WORK REQUEST: This exercise asks for every line of the material that contains the word "moment".

EXTRACTED RECORDS:
an unsupported 6-cation-layer HfO2 (001) slab cleaved from the monoclinic P21/c phase (biaxial strain ε = -3%, bare surfaces) was studied in one-shot HSE06 on r²SCAN+rVV10 orbitals and geometries (remark: not checked against measurements; the k-mesh can miss a band edge), where its ionisation energy (mean of both faces) equals 8.51 eV, its mean electron affinity of the two faces equals 2.93 eV and its calculated Eg (counting any surface states) equals 5.6 eV. W on Mo's site beside O on S's site in free-standing monolayer 2H-MoS2 was studied in r²SCAN+rVV10, where its most stable charge state for EF at midgap equals 0.00 e.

* Sc₂ZnC (scandium zinc carbide) (#129), spin-orbit: if heavy: phonons alone in r2SCAN, at 300 K phonon-limited resistivity at 300 K in r2SCAN, with any correction for spin-orbit coupling 38.57 μΩ cm, mean free path of electrons at 300 K in r2SCAN, with any correction for spin-orbit coupling 8.9 nm
* Sn₃P₄ (tin phosphide) (#215): r²SCAN net magnetic moment 0.0 μB/atom
* AlSnNbO₆ (aluminum tin niobium oxide) (#102): r²SCAN calculated band gap 2.2 eV
* Hf₃Zr₂C₂ (hafnium zirconium carbide) (#156): PBEsol lowest plasma frequency of any direction 0.99 eV, highest plasma frequency of any direction 3.21 eV, plasma frequency along a 3.21 eV, plasma frequency along b 3.21 eV, plasma frequency along c 0.99 eV, root-mean-square Fermi velocity 3.20 10⁵ m/s
* FeAsP (#31): HSE06 calculated band gap 1.4 eV
* Cu₃Ta₇O₁₉ (copper tantalum oxide) (#2), (010)-oriented surface: r2SCAN+U surface energy 1.2 J/m2
* Cr4SiB4 (Immm): r²SCAN largest atomic moment 0.69 μB, magnetisation 0.00 T, size of the spin polarisation at Fermi level 0.00 %, lead of parallel spins over the best other order -9 meV per magnetic atom
* Rb₃Cu₅Se₅ (rubidium copper selenide) (#44): r2SCAN+rVV10 net magnetic moment 0.0 μB/atom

FINISHED EXERCISE:
* Sn₃P₄ (tin phosphide) (#215): r²SCAN net magnetic moment 0.0 μB/atom
* Cr4SiB4 (Immm): r²SCAN largest atomic moment 0.69 μB, magnetisation 0.00 T, size of the spin polarisation at Fermi level 0.00 %, lead of parallel spins over the best other order -9 meV per magnetic atom
* Rb₃Cu₅Se₅ (rubidium copper selenide) (#44): r2SCAN+rVV10 net magnetic moment 0.0 μB/atom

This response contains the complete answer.